From the line that includes "r²SCAN predicts that triclinic" down to the final line of the data below, copy every line exactly and leave the rest out.

Records contained in a dataset:
····················
First-principles data

r²SCAN predicts that Sc2BiS (No. 166) has a volume per atom of 21.9 Å³/atom.
r²SCAN gives Rh2CrGe (No. 225) a ΔHf of -0.39 eV atom⁻¹.
r²SCAN predicts that triclinic K2Mo4O13 has a compression modulus of 30 GPa.
r²SCAN predicts that Ir2VGa (I4/mmm) has a N_5d(EF) of Ir in states/(eV·Ir atom) of 0.36, a N_3d(EF) of V in states/(eV·V atom) of 1.22, a N_4s(EF) of Ga in states/(eV·Ga atom) of 0.021 and a N_4p(EF) of Ga in states/(eV·Ga atom) of 0.14.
····················
PROBLEM SOLUTION:
r²SCAN predicts that triclinic K2Mo4O13 has a compression modulus of 30 GPa.
r²SCAN predicts that Ir2VGa (I4/mmm) has a N_5d(EF) of Ir in states/(eV·Ir atom) of 0.36, a N_3d(EF) of V in states/(eV·V atom) of 1.22, a N_4s(EF) of Ga in states/(eV·Ga atom) of 0.021 and a N_4p(EF) of Ga in states/(eV·Ga atom) of 0.14.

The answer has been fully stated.